**Your assignment:** Look for the word "study" in the records, and copy each line where it appears.

------------------------------------------------

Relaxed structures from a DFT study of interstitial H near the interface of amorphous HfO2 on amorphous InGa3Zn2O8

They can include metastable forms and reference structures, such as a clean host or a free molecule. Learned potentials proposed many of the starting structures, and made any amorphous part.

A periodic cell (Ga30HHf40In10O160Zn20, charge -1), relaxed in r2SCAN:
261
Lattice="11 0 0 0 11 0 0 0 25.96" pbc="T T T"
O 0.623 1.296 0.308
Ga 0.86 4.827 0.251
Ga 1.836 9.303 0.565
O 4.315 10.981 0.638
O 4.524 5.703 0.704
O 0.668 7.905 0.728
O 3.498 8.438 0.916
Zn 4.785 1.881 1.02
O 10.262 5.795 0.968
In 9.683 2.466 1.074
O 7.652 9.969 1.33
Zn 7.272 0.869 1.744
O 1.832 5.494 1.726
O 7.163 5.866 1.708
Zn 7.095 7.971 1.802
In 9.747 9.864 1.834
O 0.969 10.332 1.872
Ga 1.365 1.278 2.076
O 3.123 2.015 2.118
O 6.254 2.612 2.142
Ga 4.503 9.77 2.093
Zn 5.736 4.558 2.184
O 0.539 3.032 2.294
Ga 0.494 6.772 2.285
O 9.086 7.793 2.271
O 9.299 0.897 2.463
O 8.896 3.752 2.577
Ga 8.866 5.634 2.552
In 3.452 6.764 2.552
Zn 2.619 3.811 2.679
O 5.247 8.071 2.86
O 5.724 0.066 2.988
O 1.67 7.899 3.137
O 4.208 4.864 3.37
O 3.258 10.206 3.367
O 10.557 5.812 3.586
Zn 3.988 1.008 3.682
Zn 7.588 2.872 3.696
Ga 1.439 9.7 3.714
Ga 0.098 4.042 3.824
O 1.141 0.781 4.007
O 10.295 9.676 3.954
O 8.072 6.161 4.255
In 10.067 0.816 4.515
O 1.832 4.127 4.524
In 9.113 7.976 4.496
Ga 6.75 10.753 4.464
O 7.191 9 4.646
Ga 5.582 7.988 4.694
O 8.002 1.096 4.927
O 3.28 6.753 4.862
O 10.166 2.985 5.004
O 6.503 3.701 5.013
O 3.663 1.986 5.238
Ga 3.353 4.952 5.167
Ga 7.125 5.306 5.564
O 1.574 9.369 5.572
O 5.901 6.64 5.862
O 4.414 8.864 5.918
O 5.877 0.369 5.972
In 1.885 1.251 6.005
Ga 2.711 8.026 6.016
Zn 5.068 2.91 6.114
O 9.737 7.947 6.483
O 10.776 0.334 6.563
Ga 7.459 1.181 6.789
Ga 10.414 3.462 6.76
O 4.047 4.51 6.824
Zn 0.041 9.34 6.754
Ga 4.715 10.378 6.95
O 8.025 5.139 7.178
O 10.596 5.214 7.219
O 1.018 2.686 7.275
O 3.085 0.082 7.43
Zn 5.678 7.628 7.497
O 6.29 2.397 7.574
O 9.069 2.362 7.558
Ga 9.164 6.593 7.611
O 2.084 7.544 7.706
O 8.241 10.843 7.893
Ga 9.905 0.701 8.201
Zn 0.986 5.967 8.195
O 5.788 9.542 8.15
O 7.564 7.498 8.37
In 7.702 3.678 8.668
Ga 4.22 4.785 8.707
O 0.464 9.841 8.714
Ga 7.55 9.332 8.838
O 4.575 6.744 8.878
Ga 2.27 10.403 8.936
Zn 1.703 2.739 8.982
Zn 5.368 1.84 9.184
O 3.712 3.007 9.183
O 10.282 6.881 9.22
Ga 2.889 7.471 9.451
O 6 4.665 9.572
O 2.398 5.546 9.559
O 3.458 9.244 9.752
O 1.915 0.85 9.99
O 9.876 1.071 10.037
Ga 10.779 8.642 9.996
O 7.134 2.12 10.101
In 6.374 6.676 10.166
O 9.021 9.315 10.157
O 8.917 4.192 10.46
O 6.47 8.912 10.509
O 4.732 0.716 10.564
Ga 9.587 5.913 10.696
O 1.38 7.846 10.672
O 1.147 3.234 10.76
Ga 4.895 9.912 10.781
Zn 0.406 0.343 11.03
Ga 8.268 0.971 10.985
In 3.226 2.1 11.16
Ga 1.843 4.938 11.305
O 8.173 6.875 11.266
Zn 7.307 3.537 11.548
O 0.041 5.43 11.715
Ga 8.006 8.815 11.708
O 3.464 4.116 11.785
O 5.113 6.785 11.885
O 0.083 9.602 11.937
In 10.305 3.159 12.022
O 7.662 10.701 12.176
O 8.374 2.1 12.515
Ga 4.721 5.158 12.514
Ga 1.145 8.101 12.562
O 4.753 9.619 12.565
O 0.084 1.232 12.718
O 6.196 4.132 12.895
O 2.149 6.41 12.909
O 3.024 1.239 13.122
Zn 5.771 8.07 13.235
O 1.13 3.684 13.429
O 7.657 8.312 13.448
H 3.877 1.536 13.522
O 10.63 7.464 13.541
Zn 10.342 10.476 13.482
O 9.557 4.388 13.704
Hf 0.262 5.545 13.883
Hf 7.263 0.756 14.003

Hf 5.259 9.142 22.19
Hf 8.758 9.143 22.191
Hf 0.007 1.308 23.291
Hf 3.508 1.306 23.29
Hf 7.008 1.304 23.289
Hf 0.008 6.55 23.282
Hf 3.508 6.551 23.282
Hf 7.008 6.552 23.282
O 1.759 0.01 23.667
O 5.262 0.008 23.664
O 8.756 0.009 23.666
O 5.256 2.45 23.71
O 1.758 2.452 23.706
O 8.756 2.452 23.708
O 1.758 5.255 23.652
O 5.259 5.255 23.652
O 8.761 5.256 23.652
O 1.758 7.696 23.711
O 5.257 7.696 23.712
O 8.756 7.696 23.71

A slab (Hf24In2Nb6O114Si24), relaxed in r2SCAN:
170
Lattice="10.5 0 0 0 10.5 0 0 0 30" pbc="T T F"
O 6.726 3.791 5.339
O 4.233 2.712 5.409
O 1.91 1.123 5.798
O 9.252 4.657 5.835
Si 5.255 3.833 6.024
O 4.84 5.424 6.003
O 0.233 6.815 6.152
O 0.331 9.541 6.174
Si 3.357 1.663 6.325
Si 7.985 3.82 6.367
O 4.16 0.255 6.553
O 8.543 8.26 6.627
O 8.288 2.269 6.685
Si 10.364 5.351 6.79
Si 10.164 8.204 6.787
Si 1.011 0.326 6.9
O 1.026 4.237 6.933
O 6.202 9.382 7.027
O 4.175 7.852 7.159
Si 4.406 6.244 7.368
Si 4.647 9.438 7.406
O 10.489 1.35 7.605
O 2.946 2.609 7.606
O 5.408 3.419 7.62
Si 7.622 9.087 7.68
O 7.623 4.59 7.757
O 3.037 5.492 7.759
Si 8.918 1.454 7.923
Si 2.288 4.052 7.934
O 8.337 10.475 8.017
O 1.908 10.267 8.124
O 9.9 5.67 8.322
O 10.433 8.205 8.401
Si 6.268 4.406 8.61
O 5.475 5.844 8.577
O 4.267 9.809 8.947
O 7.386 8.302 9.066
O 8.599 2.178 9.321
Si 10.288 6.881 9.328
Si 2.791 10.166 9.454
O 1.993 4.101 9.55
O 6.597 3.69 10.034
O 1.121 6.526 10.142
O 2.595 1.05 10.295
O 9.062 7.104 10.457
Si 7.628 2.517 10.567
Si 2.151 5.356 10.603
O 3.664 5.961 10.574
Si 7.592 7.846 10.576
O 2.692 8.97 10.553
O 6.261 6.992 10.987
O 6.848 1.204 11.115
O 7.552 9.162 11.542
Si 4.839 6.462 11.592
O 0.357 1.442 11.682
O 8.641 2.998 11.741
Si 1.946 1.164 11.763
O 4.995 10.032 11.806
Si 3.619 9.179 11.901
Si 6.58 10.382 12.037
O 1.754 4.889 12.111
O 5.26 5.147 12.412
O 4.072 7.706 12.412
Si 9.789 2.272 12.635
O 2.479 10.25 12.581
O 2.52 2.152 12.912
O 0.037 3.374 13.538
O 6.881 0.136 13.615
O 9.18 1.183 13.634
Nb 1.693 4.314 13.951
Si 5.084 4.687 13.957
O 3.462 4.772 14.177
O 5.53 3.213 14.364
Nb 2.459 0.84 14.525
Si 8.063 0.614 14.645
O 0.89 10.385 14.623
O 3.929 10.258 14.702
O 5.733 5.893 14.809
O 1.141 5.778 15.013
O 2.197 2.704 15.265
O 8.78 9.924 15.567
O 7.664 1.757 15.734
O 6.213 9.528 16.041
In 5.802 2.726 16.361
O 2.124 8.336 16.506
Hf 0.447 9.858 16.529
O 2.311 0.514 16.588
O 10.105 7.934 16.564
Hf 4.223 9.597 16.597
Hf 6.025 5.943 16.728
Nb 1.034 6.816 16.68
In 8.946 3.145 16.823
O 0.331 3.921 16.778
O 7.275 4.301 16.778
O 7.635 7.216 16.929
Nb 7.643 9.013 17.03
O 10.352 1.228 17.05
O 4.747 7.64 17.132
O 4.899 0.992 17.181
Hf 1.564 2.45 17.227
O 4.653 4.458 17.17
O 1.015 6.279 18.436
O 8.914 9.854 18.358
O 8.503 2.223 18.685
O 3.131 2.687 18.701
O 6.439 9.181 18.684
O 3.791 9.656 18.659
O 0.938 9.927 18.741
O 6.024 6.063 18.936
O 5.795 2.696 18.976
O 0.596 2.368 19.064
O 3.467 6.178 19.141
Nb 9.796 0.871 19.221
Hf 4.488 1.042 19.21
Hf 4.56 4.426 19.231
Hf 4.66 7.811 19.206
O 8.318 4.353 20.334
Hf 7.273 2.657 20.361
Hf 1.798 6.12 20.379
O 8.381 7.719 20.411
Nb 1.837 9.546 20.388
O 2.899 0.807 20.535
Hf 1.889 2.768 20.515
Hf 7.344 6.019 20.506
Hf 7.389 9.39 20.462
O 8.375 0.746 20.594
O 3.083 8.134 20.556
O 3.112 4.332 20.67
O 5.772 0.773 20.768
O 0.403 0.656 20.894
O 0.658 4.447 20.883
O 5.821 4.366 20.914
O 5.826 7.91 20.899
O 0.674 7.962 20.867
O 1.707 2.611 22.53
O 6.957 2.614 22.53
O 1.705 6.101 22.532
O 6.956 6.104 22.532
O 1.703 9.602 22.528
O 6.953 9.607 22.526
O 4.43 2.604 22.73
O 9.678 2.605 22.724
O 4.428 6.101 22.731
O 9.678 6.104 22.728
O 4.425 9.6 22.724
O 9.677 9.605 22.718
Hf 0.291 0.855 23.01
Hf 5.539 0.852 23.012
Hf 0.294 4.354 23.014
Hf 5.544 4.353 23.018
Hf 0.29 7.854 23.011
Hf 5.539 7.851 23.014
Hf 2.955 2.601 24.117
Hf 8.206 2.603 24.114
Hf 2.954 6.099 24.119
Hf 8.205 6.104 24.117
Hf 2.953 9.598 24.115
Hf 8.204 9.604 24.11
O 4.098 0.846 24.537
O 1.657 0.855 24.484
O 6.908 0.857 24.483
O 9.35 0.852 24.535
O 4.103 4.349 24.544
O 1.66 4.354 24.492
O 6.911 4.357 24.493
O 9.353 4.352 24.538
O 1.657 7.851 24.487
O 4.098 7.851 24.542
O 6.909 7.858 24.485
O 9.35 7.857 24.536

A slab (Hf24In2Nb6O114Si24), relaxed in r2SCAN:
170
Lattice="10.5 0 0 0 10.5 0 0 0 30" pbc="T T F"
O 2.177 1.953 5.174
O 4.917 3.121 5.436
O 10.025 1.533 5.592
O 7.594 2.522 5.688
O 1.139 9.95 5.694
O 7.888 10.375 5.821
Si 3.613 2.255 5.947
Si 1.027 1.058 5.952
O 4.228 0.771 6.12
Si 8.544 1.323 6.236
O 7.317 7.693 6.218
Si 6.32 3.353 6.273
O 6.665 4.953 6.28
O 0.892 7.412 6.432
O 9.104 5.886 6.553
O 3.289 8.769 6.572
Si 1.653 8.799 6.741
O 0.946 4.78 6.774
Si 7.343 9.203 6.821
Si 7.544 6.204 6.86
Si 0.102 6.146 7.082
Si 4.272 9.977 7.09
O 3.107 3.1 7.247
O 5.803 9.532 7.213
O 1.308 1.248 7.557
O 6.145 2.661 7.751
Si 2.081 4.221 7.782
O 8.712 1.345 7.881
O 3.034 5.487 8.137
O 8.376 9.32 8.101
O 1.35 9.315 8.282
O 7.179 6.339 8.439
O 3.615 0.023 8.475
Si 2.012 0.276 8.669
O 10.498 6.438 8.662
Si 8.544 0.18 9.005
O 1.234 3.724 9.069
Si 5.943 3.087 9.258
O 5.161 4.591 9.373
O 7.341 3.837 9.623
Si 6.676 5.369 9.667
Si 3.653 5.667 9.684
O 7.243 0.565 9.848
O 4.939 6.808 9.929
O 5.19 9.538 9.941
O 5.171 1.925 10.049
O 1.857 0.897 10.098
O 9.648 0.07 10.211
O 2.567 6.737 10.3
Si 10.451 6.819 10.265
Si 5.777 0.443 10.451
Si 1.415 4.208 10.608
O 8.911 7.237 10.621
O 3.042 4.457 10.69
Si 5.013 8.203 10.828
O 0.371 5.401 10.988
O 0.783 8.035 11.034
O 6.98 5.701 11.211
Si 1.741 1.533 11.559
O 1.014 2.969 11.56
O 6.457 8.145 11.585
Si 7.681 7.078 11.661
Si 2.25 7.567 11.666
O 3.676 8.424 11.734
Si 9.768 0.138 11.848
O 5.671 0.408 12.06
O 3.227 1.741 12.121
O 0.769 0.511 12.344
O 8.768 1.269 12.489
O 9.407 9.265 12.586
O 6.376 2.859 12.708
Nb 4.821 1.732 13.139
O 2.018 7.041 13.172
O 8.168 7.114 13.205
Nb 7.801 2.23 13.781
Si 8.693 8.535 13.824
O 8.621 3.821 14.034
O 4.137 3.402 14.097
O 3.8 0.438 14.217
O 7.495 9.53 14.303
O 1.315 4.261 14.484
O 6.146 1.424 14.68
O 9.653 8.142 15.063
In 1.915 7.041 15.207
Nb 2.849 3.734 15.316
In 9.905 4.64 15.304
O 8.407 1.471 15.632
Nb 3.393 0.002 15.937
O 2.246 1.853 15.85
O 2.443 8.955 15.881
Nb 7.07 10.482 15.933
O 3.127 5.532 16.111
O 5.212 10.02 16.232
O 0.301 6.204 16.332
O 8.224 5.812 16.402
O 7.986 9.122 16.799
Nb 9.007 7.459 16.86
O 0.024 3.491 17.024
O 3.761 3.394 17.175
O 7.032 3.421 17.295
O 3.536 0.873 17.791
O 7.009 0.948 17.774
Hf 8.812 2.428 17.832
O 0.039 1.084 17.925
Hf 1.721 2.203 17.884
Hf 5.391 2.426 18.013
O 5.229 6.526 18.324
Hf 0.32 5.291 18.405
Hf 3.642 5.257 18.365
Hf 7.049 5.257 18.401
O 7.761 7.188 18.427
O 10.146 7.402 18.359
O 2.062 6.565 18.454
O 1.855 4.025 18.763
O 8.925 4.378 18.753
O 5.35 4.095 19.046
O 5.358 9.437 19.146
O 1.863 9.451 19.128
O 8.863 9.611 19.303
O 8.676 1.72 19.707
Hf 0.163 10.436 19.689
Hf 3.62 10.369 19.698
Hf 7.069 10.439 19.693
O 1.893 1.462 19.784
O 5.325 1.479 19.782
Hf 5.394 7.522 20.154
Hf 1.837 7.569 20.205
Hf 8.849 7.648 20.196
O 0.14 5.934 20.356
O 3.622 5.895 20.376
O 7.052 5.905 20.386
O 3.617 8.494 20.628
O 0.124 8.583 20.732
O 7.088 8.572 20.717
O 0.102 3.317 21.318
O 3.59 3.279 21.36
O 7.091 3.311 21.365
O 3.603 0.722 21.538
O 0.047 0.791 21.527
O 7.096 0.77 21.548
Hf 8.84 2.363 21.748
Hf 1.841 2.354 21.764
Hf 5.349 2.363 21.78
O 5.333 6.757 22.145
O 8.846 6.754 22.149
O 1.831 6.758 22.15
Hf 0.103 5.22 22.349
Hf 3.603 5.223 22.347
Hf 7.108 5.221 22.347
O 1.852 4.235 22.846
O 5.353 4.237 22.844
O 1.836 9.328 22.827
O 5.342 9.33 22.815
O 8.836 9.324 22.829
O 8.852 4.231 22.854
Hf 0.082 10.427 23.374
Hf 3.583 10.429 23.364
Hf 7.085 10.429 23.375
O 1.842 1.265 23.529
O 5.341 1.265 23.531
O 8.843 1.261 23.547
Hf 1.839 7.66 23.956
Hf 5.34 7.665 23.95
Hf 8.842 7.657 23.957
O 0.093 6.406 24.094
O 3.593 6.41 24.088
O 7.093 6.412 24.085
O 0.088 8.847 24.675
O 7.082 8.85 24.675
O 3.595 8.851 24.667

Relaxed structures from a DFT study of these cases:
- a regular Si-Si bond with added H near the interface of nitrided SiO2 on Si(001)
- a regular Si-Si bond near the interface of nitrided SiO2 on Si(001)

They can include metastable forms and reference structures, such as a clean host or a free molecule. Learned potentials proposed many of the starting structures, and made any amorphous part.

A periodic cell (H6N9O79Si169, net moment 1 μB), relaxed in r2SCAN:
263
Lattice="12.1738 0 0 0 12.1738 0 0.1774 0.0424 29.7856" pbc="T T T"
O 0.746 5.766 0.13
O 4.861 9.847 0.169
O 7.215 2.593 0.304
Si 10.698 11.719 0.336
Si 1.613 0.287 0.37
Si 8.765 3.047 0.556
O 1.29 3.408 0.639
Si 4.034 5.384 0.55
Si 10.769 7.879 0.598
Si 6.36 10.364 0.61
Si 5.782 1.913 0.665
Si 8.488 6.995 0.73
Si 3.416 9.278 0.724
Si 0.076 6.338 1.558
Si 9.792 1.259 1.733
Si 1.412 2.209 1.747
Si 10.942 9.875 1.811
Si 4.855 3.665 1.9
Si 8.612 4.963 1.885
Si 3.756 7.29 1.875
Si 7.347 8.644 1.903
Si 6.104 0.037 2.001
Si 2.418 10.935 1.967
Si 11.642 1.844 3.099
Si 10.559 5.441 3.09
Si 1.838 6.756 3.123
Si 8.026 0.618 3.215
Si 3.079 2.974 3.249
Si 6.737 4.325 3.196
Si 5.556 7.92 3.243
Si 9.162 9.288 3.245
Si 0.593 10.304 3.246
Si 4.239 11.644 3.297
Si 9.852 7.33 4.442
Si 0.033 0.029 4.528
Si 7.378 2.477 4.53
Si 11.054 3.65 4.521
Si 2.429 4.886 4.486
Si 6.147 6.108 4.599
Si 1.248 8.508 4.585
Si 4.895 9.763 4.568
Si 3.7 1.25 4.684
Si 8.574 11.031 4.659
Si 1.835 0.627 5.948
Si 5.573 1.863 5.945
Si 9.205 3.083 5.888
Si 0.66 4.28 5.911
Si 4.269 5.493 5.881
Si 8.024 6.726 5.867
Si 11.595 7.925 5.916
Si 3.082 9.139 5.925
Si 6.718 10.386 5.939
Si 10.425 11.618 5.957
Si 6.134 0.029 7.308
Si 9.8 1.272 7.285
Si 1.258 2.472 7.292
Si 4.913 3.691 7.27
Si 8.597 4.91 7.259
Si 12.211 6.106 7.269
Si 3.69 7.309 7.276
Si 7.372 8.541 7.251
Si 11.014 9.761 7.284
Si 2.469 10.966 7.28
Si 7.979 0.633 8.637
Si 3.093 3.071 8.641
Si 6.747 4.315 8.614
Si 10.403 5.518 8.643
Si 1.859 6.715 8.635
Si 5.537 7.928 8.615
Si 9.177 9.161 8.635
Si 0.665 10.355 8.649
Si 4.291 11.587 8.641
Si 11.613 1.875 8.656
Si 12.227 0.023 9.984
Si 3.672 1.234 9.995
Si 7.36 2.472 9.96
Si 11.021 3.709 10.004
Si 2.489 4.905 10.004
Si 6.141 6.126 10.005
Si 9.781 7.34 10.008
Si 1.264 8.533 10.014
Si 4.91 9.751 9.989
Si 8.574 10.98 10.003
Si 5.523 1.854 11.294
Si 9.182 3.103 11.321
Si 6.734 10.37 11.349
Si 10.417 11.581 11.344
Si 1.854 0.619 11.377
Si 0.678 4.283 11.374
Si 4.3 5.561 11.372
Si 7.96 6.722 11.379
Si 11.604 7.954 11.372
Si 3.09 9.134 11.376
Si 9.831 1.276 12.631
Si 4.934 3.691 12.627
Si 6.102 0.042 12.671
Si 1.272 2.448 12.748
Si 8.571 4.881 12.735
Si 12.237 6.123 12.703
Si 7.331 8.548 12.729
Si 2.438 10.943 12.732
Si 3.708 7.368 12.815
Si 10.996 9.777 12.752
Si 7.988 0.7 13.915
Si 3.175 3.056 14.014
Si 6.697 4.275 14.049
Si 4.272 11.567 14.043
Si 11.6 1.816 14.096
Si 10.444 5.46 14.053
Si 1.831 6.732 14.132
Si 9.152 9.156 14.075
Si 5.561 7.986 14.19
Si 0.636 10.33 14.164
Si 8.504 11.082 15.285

------------------------------------------------

**Exercise response:**
Relaxed structures from a DFT study of interstitial H near the interface of amorphous HfO2 on amorphous InGa3Zn2O8
Relaxed structures from a DFT study of these cases:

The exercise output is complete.